• _Task_
Would you please transcribe, exactly as written, the lines of the entries below starting at the one that holds "ML-r2SCAN gives IrSrSi" and ending at the one that holds "ML-r2SCAN+rVV10 gives two-layer", both included?

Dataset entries

ML-r2SCAN+rVV10 gives one copper and one antimony atom with their lattice sites swapped in CuLaSb2 (space group P4/nmm, #129) (charge: 0) an energy to exchange two nearby atoms of 2.9 eV.
ML-r2SCAN+U predicts that Al2Ru(CO3)2 (space group C2/m) (at 300 K) has an isotopically pure lattice thermal conductivity of 19 W/(m K).
ML-HSE06 gives a Mo-site vacancy (V_Mo) in MoWSe2S2 (space group P-6m2, #187) (remark: further charges may be stable) a transition level above valence band (0/-1) of 0.7 eV.
ML-r2SCAN gives C5A3 (Al6Ca5O14) an energy of formation of -3.3 eV per atom.
ML-r2SCAN predicts that Mg2TiGa2SiN6 (space group Cc) has an electronic permittivity by r2SCAN of 5.2.
ML-r2SCAN gives IrSrSi (001) (space group Cmce, #64) a work function of 2.7 eV.
ML-PBEsol predicts that the (111) surface of CeIrSiN (space group P4/nmm) has a surface energy of 1.6 J/m².
ML-HSE06 gives Si substituting for Mg (Si_Mg) in SnMg2GeN4 (space group Pmn21, #31) (remark: further charges may be stable) a transition level above valence band (0/-1) of 3.1 eV.
ML-r2SCAN+rVV10 gives two-layer NbFeTe2 (remark: this method failed a lab check) a work of separation of 0.36 J/m².
ML-r2SCAN with HSE06 band edges predicts that the Te self-interstitial (Te_i) in Cd3Ba2Te5 (space group P-4n2, #118) (defect formation energy minimized over growth conditions) (remark: further charges may be stable) has a formation energy with Fermi level in mid gap of 1.1 eV.
ML-r2SCAN+rVV10 gives TlMg6Te5H4I3 (space group P21, #4) a static permittivity of 9.
ML-r2SCAN and HSE06 predicts that Be4Sr3Si4B4O21 (space group P21, #4) has an electronic permittivity of 2.8.
ML-r2SCAN+rVV10 predicts that I-42m Zr3GeO8 (001) covered by Pm-3m NbRh3 (100) (remark: this method failed a lab check) has a work of separation of 2.8 J/m².
ML-r2SCAN with HSE06 band edges gives Cl substituting for O (Cl_O) in As2O5 (space group P212121, #19) (remark: further charges may be stable) a transition level above valence band (0/-1) of 3.3 eV.
ML-r2SCAN+rVV10 gives Fm-3m PbS (111) covered by Pm-3m NbIr3 (111) (remark: this method failed a lab check) a work of separation of 1.4 J/m².
ML-r2SCAN predicts that Sn2IF3 (space group C2221, #20) has a static permittivity of 28.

• _Worked solution_
ML-r2SCAN gives IrSrSi (001) (space group Cmce, #64) a work function of 2.7 eV.
ML-PBEsol predicts that the (111) surface of CeIrSiN (space group P4/nmm) has a surface energy of 1.6 J/m².
ML-HSE06 gives Si substituting for Mg (Si_Mg) in SnMg2GeN4 (space group Pmn21, #31) (remark: further charges may be stable) a transition level above valence band (0/-1) of 3.1 eV.
ML-r2SCAN+rVV10 gives two-layer NbFeTe2 (remark: this method failed a lab check) a work of separation of 0.36 J/m².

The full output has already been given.